What you are asked to do -> Give back only the lines in the records below from the one with "O 1.001 5.127 25.221" to the one with "Al 0.433 0.739 25.486", both inclusive, word for word.

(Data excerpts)

((

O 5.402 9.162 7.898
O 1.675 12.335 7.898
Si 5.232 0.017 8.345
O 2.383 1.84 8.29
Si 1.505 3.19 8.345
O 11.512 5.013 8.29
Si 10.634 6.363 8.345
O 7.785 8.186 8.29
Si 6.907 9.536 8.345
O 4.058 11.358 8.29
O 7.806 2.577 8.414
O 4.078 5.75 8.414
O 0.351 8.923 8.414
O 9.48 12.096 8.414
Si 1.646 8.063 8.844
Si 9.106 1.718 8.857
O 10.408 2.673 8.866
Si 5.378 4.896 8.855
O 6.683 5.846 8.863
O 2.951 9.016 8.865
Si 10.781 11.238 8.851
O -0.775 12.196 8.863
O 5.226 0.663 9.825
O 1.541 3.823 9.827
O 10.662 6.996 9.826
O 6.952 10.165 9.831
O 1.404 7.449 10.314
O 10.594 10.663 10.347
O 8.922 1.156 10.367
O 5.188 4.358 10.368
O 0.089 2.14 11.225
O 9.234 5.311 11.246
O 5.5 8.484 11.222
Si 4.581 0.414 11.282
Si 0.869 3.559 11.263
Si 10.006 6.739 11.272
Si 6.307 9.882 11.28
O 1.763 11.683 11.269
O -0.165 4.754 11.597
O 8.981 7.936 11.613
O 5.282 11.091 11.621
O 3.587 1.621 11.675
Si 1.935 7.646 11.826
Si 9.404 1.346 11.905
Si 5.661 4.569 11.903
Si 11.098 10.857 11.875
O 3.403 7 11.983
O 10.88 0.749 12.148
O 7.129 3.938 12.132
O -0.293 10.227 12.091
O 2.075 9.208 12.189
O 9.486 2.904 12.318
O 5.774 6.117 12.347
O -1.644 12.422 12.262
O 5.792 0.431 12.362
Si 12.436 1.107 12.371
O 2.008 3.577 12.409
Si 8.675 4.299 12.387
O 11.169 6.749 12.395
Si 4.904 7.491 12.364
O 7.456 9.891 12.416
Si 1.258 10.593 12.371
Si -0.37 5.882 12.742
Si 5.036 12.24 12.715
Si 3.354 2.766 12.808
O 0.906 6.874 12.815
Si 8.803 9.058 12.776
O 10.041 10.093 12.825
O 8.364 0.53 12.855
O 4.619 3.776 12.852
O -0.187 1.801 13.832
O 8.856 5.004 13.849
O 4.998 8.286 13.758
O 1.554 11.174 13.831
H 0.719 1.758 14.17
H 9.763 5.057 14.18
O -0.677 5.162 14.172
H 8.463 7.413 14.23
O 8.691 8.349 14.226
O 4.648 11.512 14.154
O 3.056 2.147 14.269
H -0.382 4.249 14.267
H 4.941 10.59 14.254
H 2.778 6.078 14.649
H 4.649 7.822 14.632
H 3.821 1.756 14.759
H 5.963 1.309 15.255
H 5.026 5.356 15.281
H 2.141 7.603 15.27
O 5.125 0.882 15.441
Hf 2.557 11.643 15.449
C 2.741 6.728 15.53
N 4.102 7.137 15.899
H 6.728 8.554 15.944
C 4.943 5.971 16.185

))
((

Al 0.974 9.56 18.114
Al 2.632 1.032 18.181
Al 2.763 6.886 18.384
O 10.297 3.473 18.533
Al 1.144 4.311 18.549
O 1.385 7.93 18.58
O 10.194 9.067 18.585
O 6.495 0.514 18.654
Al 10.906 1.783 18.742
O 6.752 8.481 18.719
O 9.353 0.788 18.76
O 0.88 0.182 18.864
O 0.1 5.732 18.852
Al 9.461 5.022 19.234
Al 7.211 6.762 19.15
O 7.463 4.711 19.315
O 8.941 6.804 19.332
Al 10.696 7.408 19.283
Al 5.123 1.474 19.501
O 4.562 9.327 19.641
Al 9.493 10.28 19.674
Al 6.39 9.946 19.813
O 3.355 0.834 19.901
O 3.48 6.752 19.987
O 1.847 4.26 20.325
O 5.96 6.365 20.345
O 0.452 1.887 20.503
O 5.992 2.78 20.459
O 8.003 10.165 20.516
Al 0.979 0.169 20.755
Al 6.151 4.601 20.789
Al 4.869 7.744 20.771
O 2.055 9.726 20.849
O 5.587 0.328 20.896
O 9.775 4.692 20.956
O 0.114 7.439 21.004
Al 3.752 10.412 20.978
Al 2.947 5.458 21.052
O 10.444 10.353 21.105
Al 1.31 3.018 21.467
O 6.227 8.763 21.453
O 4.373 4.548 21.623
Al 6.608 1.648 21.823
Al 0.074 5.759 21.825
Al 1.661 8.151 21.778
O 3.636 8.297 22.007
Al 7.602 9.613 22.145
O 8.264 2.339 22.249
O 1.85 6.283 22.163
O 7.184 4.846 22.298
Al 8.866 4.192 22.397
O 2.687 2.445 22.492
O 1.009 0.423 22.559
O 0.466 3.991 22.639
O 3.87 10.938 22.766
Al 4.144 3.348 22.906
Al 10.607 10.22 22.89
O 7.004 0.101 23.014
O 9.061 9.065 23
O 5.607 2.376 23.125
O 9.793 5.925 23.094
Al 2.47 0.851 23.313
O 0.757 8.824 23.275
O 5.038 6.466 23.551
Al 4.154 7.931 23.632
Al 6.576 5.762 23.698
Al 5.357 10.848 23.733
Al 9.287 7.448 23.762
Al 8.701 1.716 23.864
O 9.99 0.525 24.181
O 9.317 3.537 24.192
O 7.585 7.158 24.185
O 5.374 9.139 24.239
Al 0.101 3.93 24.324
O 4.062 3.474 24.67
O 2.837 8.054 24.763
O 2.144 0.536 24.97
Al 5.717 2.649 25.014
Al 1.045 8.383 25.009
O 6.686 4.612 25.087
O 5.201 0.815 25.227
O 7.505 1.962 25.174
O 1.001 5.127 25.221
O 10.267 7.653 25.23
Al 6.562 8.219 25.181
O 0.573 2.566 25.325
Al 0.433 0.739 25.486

))
((

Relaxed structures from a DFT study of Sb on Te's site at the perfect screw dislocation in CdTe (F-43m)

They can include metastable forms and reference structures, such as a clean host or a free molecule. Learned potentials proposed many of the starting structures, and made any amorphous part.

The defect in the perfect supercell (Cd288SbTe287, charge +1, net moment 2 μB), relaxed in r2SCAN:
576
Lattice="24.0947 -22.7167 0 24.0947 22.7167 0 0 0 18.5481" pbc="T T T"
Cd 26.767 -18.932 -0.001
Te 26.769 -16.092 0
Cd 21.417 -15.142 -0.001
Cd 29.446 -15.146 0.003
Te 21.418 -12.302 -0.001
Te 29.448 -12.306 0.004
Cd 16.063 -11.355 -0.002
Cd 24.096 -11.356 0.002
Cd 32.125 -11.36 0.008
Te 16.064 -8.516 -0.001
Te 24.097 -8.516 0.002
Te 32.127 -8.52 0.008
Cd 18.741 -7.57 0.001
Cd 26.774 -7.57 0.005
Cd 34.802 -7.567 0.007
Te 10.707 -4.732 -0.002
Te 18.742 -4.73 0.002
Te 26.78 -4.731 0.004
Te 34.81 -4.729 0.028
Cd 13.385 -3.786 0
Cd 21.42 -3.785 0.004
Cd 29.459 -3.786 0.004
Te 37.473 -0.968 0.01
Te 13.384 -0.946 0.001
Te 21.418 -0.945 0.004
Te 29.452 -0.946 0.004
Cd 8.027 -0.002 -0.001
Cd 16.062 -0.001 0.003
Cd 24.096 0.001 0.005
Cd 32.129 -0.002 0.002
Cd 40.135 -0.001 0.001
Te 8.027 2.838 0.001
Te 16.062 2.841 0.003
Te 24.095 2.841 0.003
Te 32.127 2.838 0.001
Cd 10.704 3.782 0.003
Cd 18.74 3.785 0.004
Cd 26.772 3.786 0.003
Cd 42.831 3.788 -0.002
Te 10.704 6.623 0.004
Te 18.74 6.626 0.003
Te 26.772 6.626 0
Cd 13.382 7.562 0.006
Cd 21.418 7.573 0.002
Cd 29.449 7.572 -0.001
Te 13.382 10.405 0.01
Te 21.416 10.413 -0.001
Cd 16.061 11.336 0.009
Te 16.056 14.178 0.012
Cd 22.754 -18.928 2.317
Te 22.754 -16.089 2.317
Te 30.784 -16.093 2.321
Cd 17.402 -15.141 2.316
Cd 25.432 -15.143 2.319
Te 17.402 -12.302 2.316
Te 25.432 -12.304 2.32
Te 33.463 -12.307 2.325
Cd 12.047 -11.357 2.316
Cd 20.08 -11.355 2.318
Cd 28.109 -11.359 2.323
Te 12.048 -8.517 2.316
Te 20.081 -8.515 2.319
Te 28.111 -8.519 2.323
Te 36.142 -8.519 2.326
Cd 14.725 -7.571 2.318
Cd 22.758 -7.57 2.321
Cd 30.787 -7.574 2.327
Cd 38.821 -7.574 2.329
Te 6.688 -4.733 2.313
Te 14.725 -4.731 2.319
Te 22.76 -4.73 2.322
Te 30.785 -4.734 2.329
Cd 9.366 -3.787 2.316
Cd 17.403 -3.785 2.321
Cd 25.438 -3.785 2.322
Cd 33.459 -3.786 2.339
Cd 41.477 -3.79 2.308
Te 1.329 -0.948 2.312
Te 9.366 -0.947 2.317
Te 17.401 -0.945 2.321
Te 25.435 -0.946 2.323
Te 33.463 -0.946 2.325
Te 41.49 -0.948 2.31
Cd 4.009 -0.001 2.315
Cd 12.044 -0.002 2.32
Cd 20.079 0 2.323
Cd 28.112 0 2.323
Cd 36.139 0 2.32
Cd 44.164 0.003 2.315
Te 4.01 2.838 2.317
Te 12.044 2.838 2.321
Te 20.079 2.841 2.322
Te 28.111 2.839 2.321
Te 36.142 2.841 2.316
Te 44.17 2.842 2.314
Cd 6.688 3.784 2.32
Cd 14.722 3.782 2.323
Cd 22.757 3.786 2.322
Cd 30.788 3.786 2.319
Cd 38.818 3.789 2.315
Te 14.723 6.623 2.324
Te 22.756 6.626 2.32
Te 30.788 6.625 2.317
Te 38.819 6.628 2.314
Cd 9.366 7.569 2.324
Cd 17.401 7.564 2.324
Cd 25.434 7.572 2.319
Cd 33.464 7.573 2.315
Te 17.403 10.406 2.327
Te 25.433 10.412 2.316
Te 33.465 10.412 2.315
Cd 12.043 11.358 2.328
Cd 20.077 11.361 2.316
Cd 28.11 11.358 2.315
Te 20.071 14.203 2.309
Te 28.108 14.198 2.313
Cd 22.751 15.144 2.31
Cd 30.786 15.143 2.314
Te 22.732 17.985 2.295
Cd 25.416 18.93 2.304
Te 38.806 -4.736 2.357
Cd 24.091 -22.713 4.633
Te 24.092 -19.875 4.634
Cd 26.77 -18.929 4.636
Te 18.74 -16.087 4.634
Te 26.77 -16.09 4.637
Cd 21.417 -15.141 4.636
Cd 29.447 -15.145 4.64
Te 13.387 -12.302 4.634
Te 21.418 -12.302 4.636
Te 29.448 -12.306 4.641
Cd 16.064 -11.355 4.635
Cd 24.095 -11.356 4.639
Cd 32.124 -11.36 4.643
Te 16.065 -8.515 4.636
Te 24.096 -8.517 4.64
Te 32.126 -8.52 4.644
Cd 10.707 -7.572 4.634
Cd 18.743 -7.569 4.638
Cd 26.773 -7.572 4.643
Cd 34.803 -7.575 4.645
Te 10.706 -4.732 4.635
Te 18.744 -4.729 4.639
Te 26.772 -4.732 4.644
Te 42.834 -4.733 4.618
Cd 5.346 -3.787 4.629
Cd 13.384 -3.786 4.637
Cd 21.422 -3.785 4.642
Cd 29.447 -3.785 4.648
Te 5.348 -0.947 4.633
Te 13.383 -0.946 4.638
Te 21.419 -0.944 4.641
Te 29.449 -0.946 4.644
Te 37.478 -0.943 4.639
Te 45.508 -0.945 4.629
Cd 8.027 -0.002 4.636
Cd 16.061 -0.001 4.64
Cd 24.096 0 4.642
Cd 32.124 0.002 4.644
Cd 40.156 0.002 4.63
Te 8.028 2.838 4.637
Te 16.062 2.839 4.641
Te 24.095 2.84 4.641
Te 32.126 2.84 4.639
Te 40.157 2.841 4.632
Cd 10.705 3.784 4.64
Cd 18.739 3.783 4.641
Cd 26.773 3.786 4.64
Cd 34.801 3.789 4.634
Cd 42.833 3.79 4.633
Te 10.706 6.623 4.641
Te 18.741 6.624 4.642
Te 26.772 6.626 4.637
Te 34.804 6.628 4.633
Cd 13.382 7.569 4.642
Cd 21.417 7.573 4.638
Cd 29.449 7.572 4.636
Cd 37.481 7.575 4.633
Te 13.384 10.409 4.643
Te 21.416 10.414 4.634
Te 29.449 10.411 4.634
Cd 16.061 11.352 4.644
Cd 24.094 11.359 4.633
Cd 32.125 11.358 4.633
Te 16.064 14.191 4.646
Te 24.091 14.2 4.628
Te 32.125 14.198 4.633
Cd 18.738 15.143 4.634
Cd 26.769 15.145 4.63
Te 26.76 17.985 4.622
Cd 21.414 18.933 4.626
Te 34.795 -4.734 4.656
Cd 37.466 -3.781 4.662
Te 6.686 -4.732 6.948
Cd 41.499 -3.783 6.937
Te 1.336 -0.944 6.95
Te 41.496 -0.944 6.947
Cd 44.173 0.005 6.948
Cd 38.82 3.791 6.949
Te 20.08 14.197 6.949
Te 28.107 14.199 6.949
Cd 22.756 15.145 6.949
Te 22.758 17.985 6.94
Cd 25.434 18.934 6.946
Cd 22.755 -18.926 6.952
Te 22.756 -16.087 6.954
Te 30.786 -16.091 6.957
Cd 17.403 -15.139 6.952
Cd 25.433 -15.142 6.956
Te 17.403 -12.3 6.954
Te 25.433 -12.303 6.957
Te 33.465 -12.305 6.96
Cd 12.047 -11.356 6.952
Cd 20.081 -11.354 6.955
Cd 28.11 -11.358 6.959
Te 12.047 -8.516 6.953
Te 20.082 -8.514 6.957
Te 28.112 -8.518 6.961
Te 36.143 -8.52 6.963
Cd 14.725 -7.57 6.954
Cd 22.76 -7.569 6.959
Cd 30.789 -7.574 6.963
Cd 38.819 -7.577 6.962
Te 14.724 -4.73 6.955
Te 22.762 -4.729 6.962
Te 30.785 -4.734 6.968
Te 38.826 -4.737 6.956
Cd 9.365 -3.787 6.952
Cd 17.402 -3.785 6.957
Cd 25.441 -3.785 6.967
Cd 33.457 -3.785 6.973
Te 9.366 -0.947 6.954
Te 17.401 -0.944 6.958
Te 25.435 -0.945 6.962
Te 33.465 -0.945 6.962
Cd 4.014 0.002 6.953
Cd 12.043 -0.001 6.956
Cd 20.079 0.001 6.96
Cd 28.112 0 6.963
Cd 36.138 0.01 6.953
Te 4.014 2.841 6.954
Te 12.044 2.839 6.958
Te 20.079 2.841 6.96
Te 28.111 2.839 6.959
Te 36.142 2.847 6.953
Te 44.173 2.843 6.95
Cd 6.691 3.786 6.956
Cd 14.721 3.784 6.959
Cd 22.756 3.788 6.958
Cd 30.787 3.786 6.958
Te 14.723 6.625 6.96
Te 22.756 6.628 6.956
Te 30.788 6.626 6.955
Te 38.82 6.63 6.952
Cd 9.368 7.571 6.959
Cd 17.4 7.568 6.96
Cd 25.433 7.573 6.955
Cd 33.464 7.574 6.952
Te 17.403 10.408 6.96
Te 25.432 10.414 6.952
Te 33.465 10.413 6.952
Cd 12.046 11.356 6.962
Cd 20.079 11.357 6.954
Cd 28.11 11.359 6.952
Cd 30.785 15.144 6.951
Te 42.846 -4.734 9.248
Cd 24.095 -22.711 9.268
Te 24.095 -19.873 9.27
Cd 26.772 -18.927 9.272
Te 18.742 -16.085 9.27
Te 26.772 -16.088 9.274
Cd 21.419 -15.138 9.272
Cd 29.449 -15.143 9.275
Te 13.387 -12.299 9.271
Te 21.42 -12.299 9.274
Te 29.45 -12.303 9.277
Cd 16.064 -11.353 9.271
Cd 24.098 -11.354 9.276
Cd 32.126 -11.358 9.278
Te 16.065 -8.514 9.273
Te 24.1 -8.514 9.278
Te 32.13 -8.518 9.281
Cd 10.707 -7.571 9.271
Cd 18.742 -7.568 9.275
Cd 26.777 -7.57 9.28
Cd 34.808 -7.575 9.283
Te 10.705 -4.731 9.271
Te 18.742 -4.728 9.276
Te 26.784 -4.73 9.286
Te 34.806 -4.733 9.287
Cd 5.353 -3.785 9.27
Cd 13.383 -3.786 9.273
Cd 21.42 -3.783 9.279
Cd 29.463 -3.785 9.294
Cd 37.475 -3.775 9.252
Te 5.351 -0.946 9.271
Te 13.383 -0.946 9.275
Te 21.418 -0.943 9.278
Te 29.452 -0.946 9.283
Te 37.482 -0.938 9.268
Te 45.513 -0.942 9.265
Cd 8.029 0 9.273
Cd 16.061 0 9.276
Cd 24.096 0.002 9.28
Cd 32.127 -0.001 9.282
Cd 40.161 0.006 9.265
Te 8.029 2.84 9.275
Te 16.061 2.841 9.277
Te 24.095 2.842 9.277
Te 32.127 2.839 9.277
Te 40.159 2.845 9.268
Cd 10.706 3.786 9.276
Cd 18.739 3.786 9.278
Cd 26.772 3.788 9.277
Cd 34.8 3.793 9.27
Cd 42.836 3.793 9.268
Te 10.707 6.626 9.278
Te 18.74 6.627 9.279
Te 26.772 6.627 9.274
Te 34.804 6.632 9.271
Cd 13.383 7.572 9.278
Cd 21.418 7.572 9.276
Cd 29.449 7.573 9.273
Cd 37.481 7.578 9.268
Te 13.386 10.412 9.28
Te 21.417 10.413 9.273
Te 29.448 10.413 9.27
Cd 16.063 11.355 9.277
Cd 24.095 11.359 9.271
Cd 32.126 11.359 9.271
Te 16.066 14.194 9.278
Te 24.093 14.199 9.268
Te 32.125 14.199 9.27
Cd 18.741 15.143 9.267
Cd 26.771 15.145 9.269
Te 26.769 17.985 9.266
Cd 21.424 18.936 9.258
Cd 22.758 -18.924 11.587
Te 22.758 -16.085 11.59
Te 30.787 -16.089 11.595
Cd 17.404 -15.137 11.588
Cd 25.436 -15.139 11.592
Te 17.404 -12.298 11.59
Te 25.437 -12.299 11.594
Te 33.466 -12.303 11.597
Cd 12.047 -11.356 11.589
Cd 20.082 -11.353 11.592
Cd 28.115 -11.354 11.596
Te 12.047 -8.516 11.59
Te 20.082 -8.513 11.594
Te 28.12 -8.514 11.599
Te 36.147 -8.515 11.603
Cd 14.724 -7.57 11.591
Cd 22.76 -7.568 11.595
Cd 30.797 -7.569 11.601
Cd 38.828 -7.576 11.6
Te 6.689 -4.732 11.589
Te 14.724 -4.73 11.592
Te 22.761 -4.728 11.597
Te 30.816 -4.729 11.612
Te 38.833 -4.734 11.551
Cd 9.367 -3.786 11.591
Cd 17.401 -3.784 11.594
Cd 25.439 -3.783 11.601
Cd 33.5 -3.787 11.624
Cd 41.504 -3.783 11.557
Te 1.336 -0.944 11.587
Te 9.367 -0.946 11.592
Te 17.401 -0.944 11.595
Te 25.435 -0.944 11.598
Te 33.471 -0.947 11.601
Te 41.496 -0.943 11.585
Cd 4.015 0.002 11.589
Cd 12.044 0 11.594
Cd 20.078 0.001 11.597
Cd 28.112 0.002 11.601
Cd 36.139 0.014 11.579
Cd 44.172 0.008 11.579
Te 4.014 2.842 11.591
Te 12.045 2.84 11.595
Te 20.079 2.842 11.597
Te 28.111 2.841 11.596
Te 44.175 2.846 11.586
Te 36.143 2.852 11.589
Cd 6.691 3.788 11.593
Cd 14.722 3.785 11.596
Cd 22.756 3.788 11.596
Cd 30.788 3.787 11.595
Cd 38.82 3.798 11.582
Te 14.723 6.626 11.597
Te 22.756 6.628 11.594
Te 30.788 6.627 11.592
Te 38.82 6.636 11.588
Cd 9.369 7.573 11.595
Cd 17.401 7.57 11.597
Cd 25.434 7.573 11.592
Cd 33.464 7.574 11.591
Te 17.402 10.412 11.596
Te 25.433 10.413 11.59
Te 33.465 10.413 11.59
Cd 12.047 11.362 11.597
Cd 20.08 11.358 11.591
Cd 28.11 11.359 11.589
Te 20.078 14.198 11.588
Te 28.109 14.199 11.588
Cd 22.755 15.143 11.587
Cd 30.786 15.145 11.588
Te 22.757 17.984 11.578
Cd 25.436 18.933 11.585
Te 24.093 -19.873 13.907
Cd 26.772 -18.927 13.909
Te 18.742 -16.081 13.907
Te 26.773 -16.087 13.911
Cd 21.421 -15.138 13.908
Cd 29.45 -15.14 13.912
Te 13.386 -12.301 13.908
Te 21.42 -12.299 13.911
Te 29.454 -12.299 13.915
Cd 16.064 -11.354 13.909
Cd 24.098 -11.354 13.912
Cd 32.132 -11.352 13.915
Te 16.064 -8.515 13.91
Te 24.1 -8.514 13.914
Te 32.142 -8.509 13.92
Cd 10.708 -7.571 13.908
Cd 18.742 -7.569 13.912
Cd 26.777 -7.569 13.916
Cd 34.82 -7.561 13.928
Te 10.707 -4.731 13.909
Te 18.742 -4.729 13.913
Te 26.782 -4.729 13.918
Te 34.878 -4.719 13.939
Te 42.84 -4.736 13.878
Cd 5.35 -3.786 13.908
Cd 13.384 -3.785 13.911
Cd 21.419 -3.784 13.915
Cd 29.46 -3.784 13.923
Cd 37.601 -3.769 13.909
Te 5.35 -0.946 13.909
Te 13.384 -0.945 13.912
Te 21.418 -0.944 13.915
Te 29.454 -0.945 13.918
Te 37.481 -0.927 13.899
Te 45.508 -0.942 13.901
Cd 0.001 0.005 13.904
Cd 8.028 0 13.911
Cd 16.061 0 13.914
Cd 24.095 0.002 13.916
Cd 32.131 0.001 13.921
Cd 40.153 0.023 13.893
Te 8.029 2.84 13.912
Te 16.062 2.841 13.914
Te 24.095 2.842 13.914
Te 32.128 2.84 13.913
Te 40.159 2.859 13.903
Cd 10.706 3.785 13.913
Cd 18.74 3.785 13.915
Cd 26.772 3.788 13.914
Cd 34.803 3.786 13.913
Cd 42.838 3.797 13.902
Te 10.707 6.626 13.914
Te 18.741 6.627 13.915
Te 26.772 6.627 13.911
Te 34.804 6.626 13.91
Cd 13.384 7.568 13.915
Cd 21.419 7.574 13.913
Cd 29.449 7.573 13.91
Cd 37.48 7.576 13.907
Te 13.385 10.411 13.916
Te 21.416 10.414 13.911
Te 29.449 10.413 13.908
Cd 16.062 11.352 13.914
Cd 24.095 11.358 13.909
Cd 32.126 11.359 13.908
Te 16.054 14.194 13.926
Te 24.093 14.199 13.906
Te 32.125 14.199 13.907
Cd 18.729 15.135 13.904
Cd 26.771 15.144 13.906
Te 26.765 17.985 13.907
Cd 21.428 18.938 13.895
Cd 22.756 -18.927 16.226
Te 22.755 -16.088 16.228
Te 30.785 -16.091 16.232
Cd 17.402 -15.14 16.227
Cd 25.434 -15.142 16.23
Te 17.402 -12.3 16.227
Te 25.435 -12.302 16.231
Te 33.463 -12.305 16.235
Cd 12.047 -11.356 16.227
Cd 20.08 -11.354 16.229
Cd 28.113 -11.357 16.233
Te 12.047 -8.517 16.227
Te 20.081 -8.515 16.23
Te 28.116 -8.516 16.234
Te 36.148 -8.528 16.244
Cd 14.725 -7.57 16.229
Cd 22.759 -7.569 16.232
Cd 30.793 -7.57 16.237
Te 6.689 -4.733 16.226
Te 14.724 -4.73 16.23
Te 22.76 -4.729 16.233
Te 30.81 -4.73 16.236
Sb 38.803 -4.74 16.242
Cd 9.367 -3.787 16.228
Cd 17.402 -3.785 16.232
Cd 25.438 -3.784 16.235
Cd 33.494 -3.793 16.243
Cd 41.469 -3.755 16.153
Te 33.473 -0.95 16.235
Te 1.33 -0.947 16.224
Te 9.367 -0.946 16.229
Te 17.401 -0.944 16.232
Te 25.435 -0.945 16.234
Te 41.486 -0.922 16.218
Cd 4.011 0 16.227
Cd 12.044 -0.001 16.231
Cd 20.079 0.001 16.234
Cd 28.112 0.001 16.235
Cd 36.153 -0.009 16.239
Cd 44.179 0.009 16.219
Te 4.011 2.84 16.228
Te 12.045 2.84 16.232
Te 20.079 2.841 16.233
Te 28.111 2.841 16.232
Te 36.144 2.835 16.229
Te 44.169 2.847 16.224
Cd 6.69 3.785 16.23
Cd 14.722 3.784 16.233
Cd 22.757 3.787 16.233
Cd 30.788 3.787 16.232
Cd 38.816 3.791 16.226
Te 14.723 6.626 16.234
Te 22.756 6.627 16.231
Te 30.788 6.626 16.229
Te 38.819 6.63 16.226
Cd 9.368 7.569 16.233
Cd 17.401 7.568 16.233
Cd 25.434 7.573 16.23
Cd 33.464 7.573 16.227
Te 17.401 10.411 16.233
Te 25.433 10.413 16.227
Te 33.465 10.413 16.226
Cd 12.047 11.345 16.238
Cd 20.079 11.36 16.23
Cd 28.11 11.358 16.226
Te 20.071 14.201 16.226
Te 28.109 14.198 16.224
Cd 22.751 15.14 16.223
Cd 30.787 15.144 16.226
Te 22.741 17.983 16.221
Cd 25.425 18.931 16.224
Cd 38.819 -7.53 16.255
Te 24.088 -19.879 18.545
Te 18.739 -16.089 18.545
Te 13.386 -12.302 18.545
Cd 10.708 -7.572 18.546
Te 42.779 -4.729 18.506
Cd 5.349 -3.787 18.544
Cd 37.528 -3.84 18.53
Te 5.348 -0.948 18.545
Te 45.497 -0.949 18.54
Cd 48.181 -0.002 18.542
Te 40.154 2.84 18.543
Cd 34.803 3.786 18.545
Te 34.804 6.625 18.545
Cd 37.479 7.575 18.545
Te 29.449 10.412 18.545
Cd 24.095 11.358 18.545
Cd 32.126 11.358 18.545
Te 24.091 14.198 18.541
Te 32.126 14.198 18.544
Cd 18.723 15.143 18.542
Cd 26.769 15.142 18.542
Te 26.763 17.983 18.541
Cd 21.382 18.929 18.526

))

Exercise result ->
O 1.001 5.127 25.221
O 10.267 7.653 25.23
Al 6.562 8.219 25.181
O 0.573 2.566 25.325
Al 0.433 0.739 25.486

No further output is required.